[What the exercise asks]: Only the lines from the one with "InAs(111)A/hexagonal BN(0001); ML-r2SCAN+rVV10;" to the end of the records are wanted, each repeated exactly, both ends included.

[Given information]:
● ● ●

Surrogate-model predictions

P63mc CdS(11-20) on I4/mmm Sr4As2O(001); ML-r2SCAN+rVV10; ideal work of separation: 1.17 J/m^2
BaWO₄(001)/PrOCl(001); ML-r2SCAN+rVV10; ideal work of separation: 0.83 J/m^2
Pt(110)/KMgH₃(110); ML-r2SCAN+rVV10 (remark: this method failed a lab check: work of separation); ideal work of separation: 2.47 J/m^2
Cr₅B₃(001)/PtIn₂(111); ML-r2SCAN+rVV10; ideal work of separation: 3.07 J/m^2
LiPd(0001)/ScNiBi(110); ML-r2SCAN+rVV10 (remark: this method failed a lab check: work of separation); ideal work of separation: 2.32 J/m^2
TaN(112̄0) (P6̄m2)/LaPd₃(111); ML-r2SCAN+rVV10; ideal work of separation: 3.42 J/m^2
rhombohedral LaAlO₃(011̄2)/KF(100); ML-r2SCAN+rVV10; ideal work of separation: 0.64 J/m^2
Ta₂Te₃(201̄)/Al(100); ML-r2SCAN+rVV10; ideal work of separation: 0.48 J/m^2
Fm-3m ScSb(100) on Pm-3m ScPt3(111); ML-r2SCAN+rVV10; ideal work of separation: 2.39 J/m^2
InAs(111)A/hexagonal BN(0001); ML-r2SCAN+rVV10; ideal work of separation: 0.35 J/m^2
Fm-3m ScSb(100) on Pnnm OsSb2(110); ML-r2SCAN+rVV10 (remark: this method failed a lab check: work of separation); ideal work of separation: 0.84 J/m^2
TiN(100)/Pb(100); ML-r2SCAN+rVV10; ideal work of separation: 0.78 J/m^2
In(101)/Co₂MnGe(111); ML-r2SCAN+rVV10; ideal work of separation: 2.96 J/m^2
TiH₂(101)/IrF₃(011̄2); ML-r2SCAN+rVV10 (remark: this method failed a lab check: work of separation); ideal work of separation: 2.26 J/m^2
Fddd TiSi2(001) on Fm-3m KH(100); ML-r2SCAN+rVV10 (remark: this method failed a lab check: work of separation); ideal work of separation: 0.94 J/m^2
LuRh₂(100)/HoN(100); ML-r2SCAN+rVV10 (remark: this method failed a lab check: work of separation); ideal work of separation: 2.22 J/m^2
Pnma Sr2Sn(100) on Pmc21 AlGaN2(100) [wurtzite (11-20)]; ML-r2SCAN+rVV10; ideal work of separation: 1.25 J/m^2
rock-salt NbN(100)/Mo₂N(101); ML-r2SCAN+rVV10; ideal work of separation: 3.69 J/m^2
Pnma Pd3B(110) on Fm-3m NaH(100); ML-r2SCAN+rVV10 (remark: this method failed a lab check: work of separation); ideal work of separation: 1.35 J/m^2
Co₂MnSi(110)/CaF₂(110); ML-r2SCAN+rVV10 (remark: this method failed a lab check: work of separation); ideal work of separation: 0.74 J/m^2
Nb₃Sn(110)/Ca₂GeO₄(010); ML-r2SCAN+rVV10 (remark: this method failed a lab check: work of separation); ideal work of separation: 1.45 J/m^2
ThOS(001)/Rh₂S₃(010); ML-r2SCAN+rVV10; ideal work of separation: 0.59 J/m^2
LaRh(010)/AlInN₂(100) [wurtzite (11-20)]; ML-r2SCAN+rVV10 (remark: this method failed a lab check: work of separation); ideal work of separation: 2.41 J/m^2
NaH(100)/SrTiO₃(100); ML-r2SCAN+rVV10; ideal work of separation: 1.01 J/m^2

● ● ●

[Output for this task]:
InAs(111)A/hexagonal BN(0001); ML-r2SCAN+rVV10; ideal work of separation: 0.35 J/m^2
Fm-3m ScSb(100) on Pnnm OsSb2(110); ML-r2SCAN+rVV10 (remark: this method failed a lab check: work of separation); ideal work of separation: 0.84 J/m^2
TiN(100)/Pb(100); ML-r2SCAN+rVV10; ideal work of separation: 0.78 J/m^2
In(101)/Co₂MnGe(111); ML-r2SCAN+rVV10; ideal work of separation: 2.96 J/m^2
TiH₂(101)/IrF₃(011̄2); ML-r2SCAN+rVV10 (remark: this method failed a lab check: work of separation); ideal work of separation: 2.26 J/m^2
Fddd TiSi2(001) on Fm-3m KH(100); ML-r2SCAN+rVV10 (remark: this method failed a lab check: work of separation); ideal work of separation: 0.94 J/m^2
LuRh₂(100)/HoN(100); ML-r2SCAN+rVV10 (remark: this method failed a lab check: work of separation); ideal work of separation: 2.22 J/m^2
Pnma Sr2Sn(100) on Pmc21 AlGaN2(100) [wurtzite (11-20)]; ML-r2SCAN+rVV10; ideal work of separation: 1.25 J/m^2
rock-salt NbN(100)/Mo₂N(101); ML-r2SCAN+rVV10; ideal work of separation: 3.69 J/m^2
Pnma Pd3B(110) on Fm-3m NaH(100); ML-r2SCAN+rVV10 (remark: this method failed a lab check: work of separation); ideal work of separation: 1.35 J/m^2
Co₂MnSi(110)/CaF₂(110); ML-r2SCAN+rVV10 (remark: this method failed a lab check: work of separation); ideal work of separation: 0.74 J/m^2
Nb₃Sn(110)/Ca₂GeO₄(010); ML-r2SCAN+rVV10 (remark: this method failed a lab check: work of separation); ideal work of separation: 1.45 J/m^2
ThOS(001)/Rh₂S₃(010); ML-r2SCAN+rVV10; ideal work of separation: 0.59 J/m^2
LaRh(010)/AlInN₂(100) [wurtzite (11-20)]; ML-r2SCAN+rVV10 (remark: this method failed a lab check: work of separation); ideal work of separation: 2.41 J/m^2
NaH(100)/SrTiO₃(100); ML-r2SCAN+rVV10; ideal work of separation: 1.01 J/m^2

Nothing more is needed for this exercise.